Tell how many lines in the data below contain "spin", using one number as the whole reply.

+++++

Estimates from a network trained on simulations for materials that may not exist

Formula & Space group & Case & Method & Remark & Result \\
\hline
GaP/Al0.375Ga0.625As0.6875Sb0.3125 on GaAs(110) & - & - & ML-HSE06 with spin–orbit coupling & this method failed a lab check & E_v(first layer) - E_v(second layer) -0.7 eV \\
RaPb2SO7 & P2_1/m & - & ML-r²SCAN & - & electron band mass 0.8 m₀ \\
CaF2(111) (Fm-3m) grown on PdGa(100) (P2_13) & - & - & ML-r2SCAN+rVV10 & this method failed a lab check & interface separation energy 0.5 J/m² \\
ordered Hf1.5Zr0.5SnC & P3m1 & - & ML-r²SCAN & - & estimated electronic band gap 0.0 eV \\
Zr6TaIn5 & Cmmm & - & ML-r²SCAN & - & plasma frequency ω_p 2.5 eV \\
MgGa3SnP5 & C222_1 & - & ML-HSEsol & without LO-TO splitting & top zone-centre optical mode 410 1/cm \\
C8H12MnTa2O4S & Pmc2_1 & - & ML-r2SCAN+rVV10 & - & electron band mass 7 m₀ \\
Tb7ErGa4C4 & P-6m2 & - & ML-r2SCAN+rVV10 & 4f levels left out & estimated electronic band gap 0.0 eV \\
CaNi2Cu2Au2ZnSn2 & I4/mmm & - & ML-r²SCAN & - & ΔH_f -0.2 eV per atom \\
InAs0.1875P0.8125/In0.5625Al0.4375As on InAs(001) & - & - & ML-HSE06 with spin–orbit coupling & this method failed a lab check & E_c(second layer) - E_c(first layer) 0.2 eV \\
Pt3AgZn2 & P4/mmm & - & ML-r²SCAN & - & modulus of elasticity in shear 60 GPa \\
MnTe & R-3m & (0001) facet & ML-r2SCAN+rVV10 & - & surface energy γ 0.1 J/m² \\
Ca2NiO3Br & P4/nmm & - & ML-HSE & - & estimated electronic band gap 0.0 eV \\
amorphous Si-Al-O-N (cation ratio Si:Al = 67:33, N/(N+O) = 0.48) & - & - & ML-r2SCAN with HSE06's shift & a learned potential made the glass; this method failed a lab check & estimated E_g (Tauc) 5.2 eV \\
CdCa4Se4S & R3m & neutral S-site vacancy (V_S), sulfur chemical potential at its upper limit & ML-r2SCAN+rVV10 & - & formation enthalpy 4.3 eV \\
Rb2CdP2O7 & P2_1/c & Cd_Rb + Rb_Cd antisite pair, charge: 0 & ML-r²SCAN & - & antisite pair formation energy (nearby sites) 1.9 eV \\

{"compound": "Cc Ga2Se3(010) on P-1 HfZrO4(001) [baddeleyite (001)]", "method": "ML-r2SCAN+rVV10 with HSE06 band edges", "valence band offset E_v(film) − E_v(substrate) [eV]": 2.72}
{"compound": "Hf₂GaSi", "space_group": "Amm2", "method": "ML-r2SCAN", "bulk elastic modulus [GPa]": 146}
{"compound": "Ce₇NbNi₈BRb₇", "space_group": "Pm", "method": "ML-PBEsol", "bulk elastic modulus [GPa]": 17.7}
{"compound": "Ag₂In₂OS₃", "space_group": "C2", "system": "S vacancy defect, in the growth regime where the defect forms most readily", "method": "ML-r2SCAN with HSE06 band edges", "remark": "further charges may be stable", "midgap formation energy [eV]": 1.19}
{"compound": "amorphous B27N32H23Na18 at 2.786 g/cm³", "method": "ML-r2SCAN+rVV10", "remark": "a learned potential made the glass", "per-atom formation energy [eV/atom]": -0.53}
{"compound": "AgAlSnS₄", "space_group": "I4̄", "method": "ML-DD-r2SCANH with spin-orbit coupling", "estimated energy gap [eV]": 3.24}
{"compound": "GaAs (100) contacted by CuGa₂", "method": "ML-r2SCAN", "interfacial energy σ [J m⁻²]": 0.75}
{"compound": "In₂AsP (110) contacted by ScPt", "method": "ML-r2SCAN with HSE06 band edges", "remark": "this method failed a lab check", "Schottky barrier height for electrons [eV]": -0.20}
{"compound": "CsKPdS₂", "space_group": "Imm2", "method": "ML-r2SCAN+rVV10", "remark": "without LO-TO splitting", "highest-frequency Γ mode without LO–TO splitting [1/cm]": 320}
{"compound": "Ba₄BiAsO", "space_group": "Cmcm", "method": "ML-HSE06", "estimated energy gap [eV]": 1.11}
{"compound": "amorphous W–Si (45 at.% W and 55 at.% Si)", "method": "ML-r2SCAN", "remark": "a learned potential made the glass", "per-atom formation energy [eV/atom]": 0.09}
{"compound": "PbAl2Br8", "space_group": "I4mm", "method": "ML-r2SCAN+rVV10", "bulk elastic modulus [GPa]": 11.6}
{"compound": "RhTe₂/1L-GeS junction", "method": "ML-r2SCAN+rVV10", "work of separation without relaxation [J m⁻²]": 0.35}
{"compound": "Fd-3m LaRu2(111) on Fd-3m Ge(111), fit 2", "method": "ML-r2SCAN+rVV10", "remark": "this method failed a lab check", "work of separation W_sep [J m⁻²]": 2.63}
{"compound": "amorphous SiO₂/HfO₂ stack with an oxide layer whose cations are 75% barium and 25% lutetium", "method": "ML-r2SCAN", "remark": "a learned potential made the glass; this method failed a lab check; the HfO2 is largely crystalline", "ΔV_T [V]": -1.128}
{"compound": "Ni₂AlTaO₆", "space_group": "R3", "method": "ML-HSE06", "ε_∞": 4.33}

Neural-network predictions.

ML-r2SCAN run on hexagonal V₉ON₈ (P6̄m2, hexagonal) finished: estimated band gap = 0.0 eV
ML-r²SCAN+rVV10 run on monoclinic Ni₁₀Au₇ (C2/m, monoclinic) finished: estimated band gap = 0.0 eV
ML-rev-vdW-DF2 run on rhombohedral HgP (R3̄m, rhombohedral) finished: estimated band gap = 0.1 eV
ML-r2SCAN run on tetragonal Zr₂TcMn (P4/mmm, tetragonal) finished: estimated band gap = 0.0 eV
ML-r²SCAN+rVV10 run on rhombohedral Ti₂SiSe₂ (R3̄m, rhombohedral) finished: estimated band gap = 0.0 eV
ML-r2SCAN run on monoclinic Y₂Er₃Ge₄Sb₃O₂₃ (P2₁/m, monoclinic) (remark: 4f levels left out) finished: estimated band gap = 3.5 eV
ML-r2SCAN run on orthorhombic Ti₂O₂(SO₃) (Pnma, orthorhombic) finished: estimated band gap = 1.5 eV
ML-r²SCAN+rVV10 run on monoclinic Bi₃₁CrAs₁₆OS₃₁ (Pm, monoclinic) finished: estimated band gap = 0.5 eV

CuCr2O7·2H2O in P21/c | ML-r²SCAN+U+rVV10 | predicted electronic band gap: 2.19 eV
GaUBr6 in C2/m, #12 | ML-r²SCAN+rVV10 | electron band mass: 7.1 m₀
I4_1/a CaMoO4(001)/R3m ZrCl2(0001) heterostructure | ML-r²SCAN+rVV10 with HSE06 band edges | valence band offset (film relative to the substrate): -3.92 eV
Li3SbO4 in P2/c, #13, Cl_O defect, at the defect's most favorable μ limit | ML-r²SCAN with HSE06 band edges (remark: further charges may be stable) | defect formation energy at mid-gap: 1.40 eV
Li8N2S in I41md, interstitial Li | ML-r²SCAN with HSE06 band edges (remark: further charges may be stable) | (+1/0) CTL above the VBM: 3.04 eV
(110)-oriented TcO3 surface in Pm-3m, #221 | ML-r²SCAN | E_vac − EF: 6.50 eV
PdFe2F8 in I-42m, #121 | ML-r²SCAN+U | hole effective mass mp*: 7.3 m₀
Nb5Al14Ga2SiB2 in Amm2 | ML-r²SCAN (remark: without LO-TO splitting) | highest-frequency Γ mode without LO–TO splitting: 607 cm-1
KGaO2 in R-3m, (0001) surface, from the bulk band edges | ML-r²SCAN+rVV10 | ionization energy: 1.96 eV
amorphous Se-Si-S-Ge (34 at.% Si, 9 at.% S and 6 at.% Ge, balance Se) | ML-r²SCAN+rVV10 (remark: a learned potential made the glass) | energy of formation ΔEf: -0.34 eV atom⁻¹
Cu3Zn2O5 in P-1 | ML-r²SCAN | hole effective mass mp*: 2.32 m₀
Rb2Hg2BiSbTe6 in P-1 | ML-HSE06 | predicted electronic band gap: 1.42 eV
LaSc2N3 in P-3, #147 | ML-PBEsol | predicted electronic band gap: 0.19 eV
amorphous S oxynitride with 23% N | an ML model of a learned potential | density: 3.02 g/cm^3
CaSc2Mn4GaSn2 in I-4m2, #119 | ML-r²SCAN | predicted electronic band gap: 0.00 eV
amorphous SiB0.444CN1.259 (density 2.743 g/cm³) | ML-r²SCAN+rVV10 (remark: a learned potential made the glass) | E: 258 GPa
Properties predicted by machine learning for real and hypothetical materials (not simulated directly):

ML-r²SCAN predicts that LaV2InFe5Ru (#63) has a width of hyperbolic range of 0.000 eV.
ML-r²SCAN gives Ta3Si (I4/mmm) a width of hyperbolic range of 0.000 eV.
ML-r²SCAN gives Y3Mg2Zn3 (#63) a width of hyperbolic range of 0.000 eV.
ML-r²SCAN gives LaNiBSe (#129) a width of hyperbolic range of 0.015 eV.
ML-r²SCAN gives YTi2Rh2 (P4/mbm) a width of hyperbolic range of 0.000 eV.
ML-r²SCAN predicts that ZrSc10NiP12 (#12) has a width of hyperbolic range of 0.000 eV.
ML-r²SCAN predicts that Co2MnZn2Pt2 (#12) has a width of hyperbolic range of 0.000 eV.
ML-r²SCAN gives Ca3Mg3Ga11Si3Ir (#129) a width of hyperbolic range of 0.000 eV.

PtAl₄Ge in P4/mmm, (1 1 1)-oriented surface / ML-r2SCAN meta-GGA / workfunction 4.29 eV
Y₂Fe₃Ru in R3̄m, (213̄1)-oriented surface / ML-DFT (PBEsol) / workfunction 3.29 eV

+++++

RESULT OF THE TASK
3